Task goal: Check each line of the listing for the word "MACE" and report the ones that have it.

Supplied material:
Calculated properties

Formula  Space group  System  Method  Remark  Result
Ge3Si13  Cm  +1.6% biaxial (001) strain at constant perpendicular cell length  DFT (PBE)  -  directionally averaged hole effective mass (harmonic mean) 0.184 mₑ; E_strained − E_unstrained 6.636 meV per atom; average in-plane stress (tensile positive) 3.062 GPa
cubic HfO2  Fm-3m  -  DFT-LDA  -  directionally averaged hole effective mass (harmonic mean) 0.713 mₑ
K2TaNbO6  R3m  -  DFT-LDA  doubtful  directionally averaged hole effective mass (harmonic mean) 1.416 mₑ
YAlN2  P3m1  biaxially strained by -0.8% in the (0001) plane  DFT (PBE)  -  directionally averaged hole effective mass (harmonic mean) 1.442 mₑ
yttrium niobate  P-4m2  -  AM05  -  directionally averaged hole effective mass (harmonic mean) 1.386 mₑ
Ga6TeSe2S3  -  isolated sheet  DFT-LDA  -  directionally averaged hole effective mass (harmonic mean) 2.560 mₑ
In4GaP4As  Cm  +1% biaxial strain in the (001) plane  DFT (PBEsol)  -  directionally averaged hole effective mass (harmonic mean) 0.092 mₑ; E_strained − E_unstrained 1.471 meV per atom; average in-plane stress (tensile positive) 0.972 GPa
GaB3N3P  Pmm2  -  revPBE+D3(BJ)  doubtful  directionally averaged hole effective mass (harmonic mean) 0.667 mₑ
MgCdGa4O8  F-43m  -  DFT (PBEsol)  doubtful  directionally averaged hole effective mass (harmonic mean) 3.066 mₑ
Tl3BiSbCl9  P3m1  -  DFT (PBEsol)  -  directionally averaged hole effective mass (harmonic mean) 0.858 mₑ
CuScF4  R-3m  -  DFT (r2SCAN)  doubtful  directionally averaged hole effective mass (harmonic mean) 5.449 mₑ
Sc3AlN4  P-6m2  -  DFT (PBEsol)  -  directionally averaged hole effective mass (harmonic mean) 0.369 mₑ
ScSb3Se4Te2  R3m  +2% uniaxial strain parallel to [0001]  DFT-LDA  doubtful: the gap is so narrow that the bands may be inverted  directionally averaged hole effective mass (harmonic mean) 0.140 mₑ
GaScAl2O6  R3  +1.6% biaxial (11-20) strain at constant perpendicular cell length  DFT (PBE)  doubtful  directionally averaged hole effective mass (harmonic mean) 1.748 mₑ
GaAlO3  R3c  +1% biaxial (0001) strain at constant perpendicular cell length  DFT (r2SCAN)  -  directionally averaged hole effective mass (harmonic mean) 1.586 mₑ
zirconium tetraiodide  P-43m  +2% biaxial (001) strain at constant perpendicular cell length  mBJ  doubtful  directionally averaged hole effective mass (harmonic mean) 2.275 mₑ
NiZnTi2O6  R3  ε = -3% along [1-100], all other strain components zero  DFT (PBEsol)  doubtful  directionally averaged hole effective mass (harmonic mean) 2.210 mₑ
SiO2  P6222  -  PBE+D3(BJ)  doubtful  directionally averaged hole effective mass (harmonic mean) 2.652 mₑ
antiferrodistortive strontium titanate  -  biaxially strained by -3.6% in the (001) plane  mBJ  doubtful  directionally averaged hole effective mass (harmonic mean) 5.715 mₑ
MgNi2O3  P-3m1  -3% biaxial strain in the (0001) plane  WC  doubtful  directionally averaged hole effective mass (harmonic mean) 1.260 mₑ
rock-salt lithium chloride  -  -  GLLB-SC  -  directionally averaged hole effective mass (harmonic mean) 1.255 mₑ
GaSc4N5  R-3m  -  DFT (PBEsol)  doubtful: the gap is so narrow that the bands may be inverted  directionally averaged hole effective mass (harmonic mean) 0.629 mₑ
double perovskite cesium sodium indium chloride  -  -  GLLB-SC  doubtful  directionally averaged hole effective mass (harmonic mean) 1.945 mₑ
MgHgZnTe3  Imm2  ε = +2% along [010], all other strain components zero  PBEsol+U  -  directionally averaged hole effective mass (harmonic mean) 0.162 mₑ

First-principles data

When the initial uptake of tetrakis(dimethylamido)zirconium after the inhibitor bis(dimethylamino)dimethylsilane (100 Pa; a full layer wherever it stays) on bare Cu(111) versus hydroxylated monoclinic ZrO2(-111), with 4.5 bridging OH per nm² (precursor at 10 Pa) is calculated with transition-state theory on optB88-vdW//r2SCAN+rVV10 (no better than guessing on published processes) (remark: r2SCAN+rVV10 missed its lab check on sticking probabilities; first steps on ideal surfaces, not a film's selectivity; this approach missed its lab check on selectivity; uptake on Cu(111) may be too high; uptake on ZrO2 may be too low), the log10 of the uptake rate on Cu(111) over that on ZrO2 (150 °C) is 51.3 and the log10 of the uptake rate on Cu(111) over that on ZrO2 (250 °C) is 43.8.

Computed values

Formula & Space group & Case & Method & Result & observed \\
\hline
rhombohedral LiAlC2O6 & R-3, #148 & - & HSE06 hybrid DFT & atomic volume 8.8 Å^3/atom & - \\
monoclinic Tl2Ge2SiS5 & C2, #5 & - & the learned potential PET-MAD, at its own relaxed structure and not DFT's & equilibrium volume predicted by a machine-learned interatomic potential 27.55 Å^3/atom; MLIP formation energy of the MLIP-relaxed structure -0.428 eV per atom; energy relative to competing phases after MLIP-only relaxation 133 meV per atom & - \\
AlB2-type magnesium diboride (10-12) & P6/mmm, #191 & - & DFT (PBE) & surface energy γ 1.86 J/m2 & - \\
tetragonal ordered Mg0.5Zn0.5O & I41/amd, #141 & - & r2SCAN meta-GGA & calculated density 5.31 g/cm3; energy relative to competing phases 46 meV per atom; cohesive energy 4.47 eV per atom & - \\
tetragonal InPt2U2 & P4/mbm, #127 & - & r2SCAN meta-GGA & site magnetic moment (max.) 2.17 μ_B; magnetisation μ0M 0.00 T; Fermi-level spin polarization magnitude 0.0 %; lowest energy among non-FM spin configurations, referenced to FM -24 meV per magnetic atom & - \\
trigonal GaTeCl & P3m1, #156 & - & r2SCAN+rVV10 & calculated density 4.21 g/cm3; energy relative to competing phases 32 meV per atom; cohesive energy 3.13 eV per atom & GaTeCl (phase not stated): density 4.17 g/cm³ \\
Pt–BeTe–GaAs(110) heterostructure with 3 atomic planes of BeTe & - & - & PBE & electron injection barrier 1.21 eV; common logarithm of the midgap density of states (DOS) 13.11 per eV and cm² & - \\
orthorhombic Zn2Ni3Sr & Cmmm, #65 & - & r2SCAN meta-GGA & calculated density 7.08 g/cm3; energy relative to competing phases 25 meV per atom; cohesive energy 3.29 eV per atom; total DOS at the Fermi energy 0.36 per eV per atom & - \\
orthorhombic Ti4YLuSi2 & Amm2, #38 & - & r2SCAN meta-GGA & net spin moment 0.00 μB per atom & - \\
C15 ZrMo2 & Fd-3m & (111) surface & DFT (PBE) & surface energy γ 2.69 J/m2 & - \\
tetragonal YBa2O3F & P4/nmm, #129 & - & r2SCAN meta-GGA & calculated direct gap Eg^dir 3.87 eV & - \\
Ac3Ni4Si4 & I4/mmm & - & r2SCAN+rVV10 & atomic volume 20.8 Å^3/atom & - \\
rhombohedral TlZr2N & R-3m, #166 & - & r2SCAN, with faces that a learned potential relaxed and DFT didn't & 5 nm particle formation energy from slabs optimized with a machine learning potential rather than DFT -0.846 eV per atom & - \\
BaPt5 & P6/mmm & (10-10) surface, another cut & r2SCAN meta-GGA & E_vac − EF 3.00 eV & - \\
orthorhombic AlNaK2O3 & Cmme, #67 & - & HSE06 hybrid DFT & calculated direct gap Eg^dir 4.90 eV & - \\
crystal of BAs with silicon doping of 10^18.9 per cm³, thermally annealed at 600 °C following 825 °C growth at anion share 0 under hydrogen at 10^0 bar & - & - & r2SCAN & decimal logarithm of the hole number density per cubic centimetre 18.90; log₁₀ of the concentration of compensating charges in cm⁻³ 14.53; supersaturation in energy terms -0.0303 eV & - \\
cobalt trichloride (CoCl<sub>3</sub>), neutral Cl monovacancy (V<sub>Cl</sub>) in a sheet, supercell of 32 atoms
functional: DFT (LDA)
cell spin magnetic moment: 2.994 Bohr magnetons
largest atomic spin magnetic moment: 1.151 Bohr magnetons

Mg6RhPt in C2/m
functional: DFT-PBEsol
electronic density of states near the Fermi level (within about 0.4 eV): 0.351 states/eV per atom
{"formula": "amorphous InGaZnO4 of low density (5.53 g/cm³)", "case": "In atom (bonded to 5 O; 2.52 Å from the defect) at interstitial H (charge -1; as a hydroxyl; nearest metals In at 2.5 Å, In at 2.7 Å, Ga at 2.9 Å, In at 3.0 Å and Ga at 3.0 Å)", "xc": "HSE06 on r²SCAN geometries", "remark": "such values missed their lab check, which had only other elements; a learned potential made the glass; it may ionize in a larger cell; metals trap two of the electrons, and in HSE06 such forms are almost never as stable as charge +1; the sign means little, as η is near 1", "¹¹⁵In quadrupolar coupling constant C_Q [MHz]": -228}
Simulation summary

Q: What does r²SCAN, for the best-conducting or the mean polarisation give for Nb4AlC3 in P63/mmc (remark: above a zero of ε1 at 0.87 eV that is too damped to count)?
A: The first plasmon energy E_p (best-conducting or mean polarisation) is 22.31 eV.

Task: estimate the r²SCAN, for the best-conducting or the mean polarisation result for AlLuB4 in Pbam, No. 55 (remark: above a zero of ε1 at 3.89 eV that is too damped to count).
Answer: first plasmon energy E_p (best-conducting or mean polarisation) 19.78 eV

Task: estimate the r²SCAN, for the best-conducting or the mean polarisation result for PdMoTi2 in P4/mmm, No. 123 (remark: above a zero of ε1 at 1.25 eV that is too damped to count).
Answer: first plasmon energy E_p (best-conducting or mean polarisation) 11.16 eV

Task: estimate the r²SCAN+D4, for the best-conducting or the mean polarisation result for BiY4Te3 in R-3m, No. 166.
Answer: first plasmon energy E_p (best-conducting or mean polarisation) 1.59 eV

First-principles data

crystal & symmetry & theory & remark & lattice constant c [Å] \\
\hline
Cs$_{2}$CAs$_{2}$ & I4/mmm, #139 & PBEsol & doubtful & 10.28 \\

compound & symmetry & system & method & remark & top optical phonon [cm⁻¹] \\
\hline
NaPuCO5 & P63/mmc & - & DFT-PBEsol & without LO-TO splitting & 1467 \\
AlCuNi & No. 74 & - & MACE-MPA-0 (machine-learned potential) & without LO-TO splitting & 532 \\
CrZn3 & No. 139 & - & PET-OMat-S (machine-learned potential) & without LO-TO splitting & 223 \\
strontium plumbate & No. 167 & - & DFT-PBEsol & without LO-TO splitting & 605 \\
NbS2 & - & sheet & DFT-PBEsol & without LO-TO splitting & 403 \\
BrI6K & No. 12 & - & SevenNet-l3i5+D3(BJ) (machine-learned potential) & without LO-TO splitting & 178 \\
MoNi2Rh & No. 123 & - & PET-OMat-S (machine-learned potential) & without LO-TO splitting & 225 \\
HfMn2P2 & No. 139 & - & SevenNet-0 (machine-learned potential) & without LO-TO splitting & 397 \\
Cu2Ge3 & P63/mmc & - & DFT-HSE06 & without LO-TO splitting & 223 \\
CuP2Ti6 & No. 189 & - & DFT-HSE06 & without LO-TO splitting & 383 \\
Hf2Sn & No. 139 & - & MACE-MPA-0 (machine-learned potential) & without LO-TO splitting & 120 \\
AlNb4Ti5 & No. 123 & - & PET-OMAD-S (machine-learned potential) & without LO-TO splitting & 288 \\
Ag4CoCu3 & No. 156 & - & EAM (force field) & without LO-TO splitting & 231 \\
Hg4MgS3Se2 & No. 160 & - & DFT-PBEsol & without LO-TO splitting & 340 \\
RbZnCrF6 & P312 & - & DFT-PBEsol & without LO-TO splitting & 527 \\
C18H10Cl2N2O4 & No. 14 & P = 4 GPa & r2SCAN+D3(BJ) & without LO-TO splitting & 3286 \\
PaRu2In & Fm-3m & - & PET-MAD-S 1.6 (machine-learned potential) & without LO-TO splitting & 164 \\
MgIr8 & I4/mmm & - & MACE-MPA-0 (machine-learned potential) & without LO-TO splitting & 318 \\
Cd2Hg3SnTe6 & No. 8 & - & PET-OMAD-S (machine-learned potential) & without LO-TO splitting & 125 \\
AgNi4Pt3 & No. 10 & - & EAM (force field) & without LO-TO splitting & 269 \\
CdHfN2 & No. 156 & - & PET-OMAD-S+D3(BJ) (machine-learned potential) & without LO-TO splitting & 680 \\
Hf2MoN5TiW & No. 44 & - & MACE-MPA-0 (machine-learned potential) & without LO-TO splitting & 534 \\
BaAg4Sn & F-43m & - & DFT-PBEsol & without LO-TO splitting & 190 \\
C7H9N & No. 15 & P = 3 GPa & PET-MAD-S 1.6+D3(BJ) (machine-learned potential) & without LO-TO splitting & 3174 \\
First-principles data

GFN1-xTB (tight binding) gives WMo3S4Se4 [Pm] (+2% isotropic strain within the (001) plane) (remark: doubtful: it relaxed to a cell whose proportions differ from the given one's by over 8%) a hole conductivity effective mass (directional harmonic mean) of 0.927 mₑ, an energy relative to the unstrained structure of 8.204 meV per atom and a mean in-plane stress (negative in compression) of 3.400 GPa.

PET-OMat-S (machine-learned potential) gives Ge9Si [I-4m2] (+1.2% isotropic strain within the (001) plane) an energy relative to the unstrained structure of 2.287 meV per atom and a mean in-plane stress (negative in compression) of 1.275 GPa.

Task answer:
AlCuNi & No. 74 & - & MACE-MPA-0 (machine-learned potential) & without LO-TO splitting & 532 \\
Hf2Sn & No. 139 & - & MACE-MPA-0 (machine-learned potential) & without LO-TO splitting & 120 \\
MgIr8 & I4/mmm & - & MACE-MPA-0 (machine-learned potential) & without LO-TO splitting & 318 \\
Hf2MoN5TiW & No. 44 & - & MACE-MPA-0 (machine-learned potential) & without LO-TO splitting & 534 \\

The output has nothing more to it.